INSTRUCTIONS FOR THE TASK => Write out every line exactly, from the first line of the records below through the line that contains "Within r²SCAN+rVV10, Ca(OH)2".

(Collected data entries)
'''
First-principles data

Within r²SCAN+rVV10, Ca(OH)2 on MoSi2N4 is found to have a binding energy per unit area of 14.2 meV Å⁻², a vertical distance between the layers of 2.30 Å and an interfacial dipole shift of 0.0125 eV.
a MgCl2/Bi2Te2S heterobilayer was studied in r²SCAN+rVV10, where its binding energy per unit area equals 10.0 meV Å⁻², its vertical distance between the layers equals 3.59 Å and its interfacial dipole shift equals -0.104 eV.
Within r²SCAN+rVV10, a MgAl2Se4/HfSSe heterobilayer (remark: unreliable, as it has next to no gap) is found to have a binding energy per unit area of 12.6 meV Å⁻², a vertical distance between the layers of 3.55 Å and an interfacial dipole shift of -0.0955 eV.
a CH/Mo0.5W0.5S2 heterobilayer was studied in r²SCAN+rVV10, where its binding energy per unit area equals 15.6 meV Å⁻², its vertical distance between the layers equals 2.77 Å and its interfacial dipole shift equals -0.0820 eV.
Within r²SCAN+rVV10, an InSe/MoTeS heterobilayer is found to have a binding energy per unit area of 14.7 meV Å⁻², a vertical distance between the layers of 3.35 Å and an interfacial dipole shift of -0.0572 eV.
a Mo0.25W0.75Te2/WSSe heterobilayer was studied in r²SCAN+rVV10, where its binding energy per unit area equals 17.6 meV Å⁻², its vertical distance between the layers equals 3.75 Å and its interfacial dipole shift equals -0.0193 eV.
a WTeSe/WSTe heterobilayer was studied in r²SCAN+rVV10, where its binding energy per unit area equals 18.1 meV Å⁻², its vertical distance between the layers equals 3.73 Å and its interfacial dipole shift equals 0.100 eV.
a CaI2/PbI2 heterobilayer was studied in r²SCAN+rVV10, where its binding energy per unit area equals 7.61 meV Å⁻², its vertical distance between the layers equals 3.81 Å and its interfacial dipole shift equals -0.0126 eV.
an InSe/WSe2 heterobilayer was studied in r²SCAN+rVV10, where its binding energy per unit area equals 14.3 meV Å⁻², its vertical distance between the layers equals 3.53 Å and its interfacial dipole shift equals 0.0432 eV.
CaI2 on BiTeBr was studied in r²SCAN+rVV10, where its binding energy per unit area equals 8.08 meV Å⁻², its vertical distance between the layers equals 3.65 Å and its interfacial dipole shift equals -0.0357 eV.
Within r²SCAN+rVV10, a WTeS/HfS2 heterobilayer is found to have a binding energy per unit area of 15.7 meV Å⁻², a vertical distance between the layers of 3.34 Å and an interfacial dipole shift of -0.0185 eV.
Within r²SCAN+rVV10, a LaOCl/BiOI heterobilayer is found to have a binding energy per unit area of 10.5 meV Å⁻², a vertical distance between the layers of 3.53 Å and an interfacial dipole shift of -0.00569 eV.
Within r²SCAN+rVV10, a ZrSe2/Mo0.75W0.25S2 heterobilayer is found to have a binding energy per unit area of 15.6 meV Å⁻², a vertical distance between the layers of 3.41 Å and an interfacial dipole shift of 0.0289 eV.
a GeS/SnS heterobilayer was studied in r²SCAN+rVV10, where its binding energy per unit area equals 20.4 meV Å⁻², its vertical distance between the layers equals 3.18 Å and its interfacial dipole shift equals 0.0712 eV.
AlOCl on SnS was studied in r²SCAN+rVV10, where its binding energy per unit area equals 11.5 meV Å⁻², its vertical distance between the layers equals 3.53 Å and its interfacial dipole shift equals -0.160 eV.
Within r²SCAN+rVV10, a MgBr2/ZrSe2 heterobilayer is found to have a binding energy per unit area of 10.7 meV Å⁻², a vertical distance between the layers of 3.57 Å and an interfacial dipole shift of -0.0901 eV.
Within r²SCAN+rVV10, a WSeTe/InSe heterobilayer is found to have a binding energy per unit area of 14.3 meV Å⁻², a vertical distance between the layers of 3.72 Å and an interfacial dipole shift of -0.100 eV.
a GaSe/BiOBr heterobilayer was studied in r²SCAN+rVV10, where its binding energy per unit area equals 11.5 meV Å⁻² and its vertical distance between the layers equals 3.54 Å.
Within r²SCAN+rVV10, a MoTe2/Mo0.75W0.25S2 heterobilayer is found to have a binding energy per unit area of 17.5 meV Å⁻², a vertical distance between the layers of 3.64 Å and an interfacial dipole shift of -0.105 eV.
a Mg(OH)2/MoSe2 heterobilayer was studied in r²SCAN+rVV10, where its binding energy per unit area equals 14.7 meV Å⁻², its vertical distance between the layers equals 2.44 Å and its interfacial dipole shift equals -0.203 eV.
TeO2 on In2Se3-oct was studied in r²SCAN+rVV10, where its binding energy per unit area equals 13.5 meV Å⁻², its vertical distance between the layers equals 3.15 Å and its interfacial dipole shift equals -0.0461 eV.
a Mo0.5W0.5S2/MoTe2 heterobilayer was studied in r²SCAN+rVV10, where its binding energy per unit area equals 17.5 meV Å⁻², its vertical distance between the layers equals 3.65 Å and its interfacial dipole shift equals 0.0906 eV.
Within r²SCAN+rVV10, a PbO/In2Se3-down heterobilayer is found to have a binding energy per unit area of 10.5 meV Å⁻², a vertical distance between the layers of 3.68 Å and an interfacial dipole shift of -0.148 eV.
Within r²SCAN+rVV10, a MoTe2/WSi2N4 heterobilayer is found to have a binding energy per unit area of 18.9 meV Å⁻², a vertical distance between the layers of 3.62 Å and an interfacial dipole shift of 0.151 eV.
'''
ANSWER TO THE EXERCISE =>
First-principles data

Within r²SCAN+rVV10, Ca(OH)2 on MoSi2N4 is found to have a binding energy per unit area of 14.2 meV Å⁻², a vertical distance between the layers of 2.30 Å and an interfacial dipole shift of 0.0125 eV.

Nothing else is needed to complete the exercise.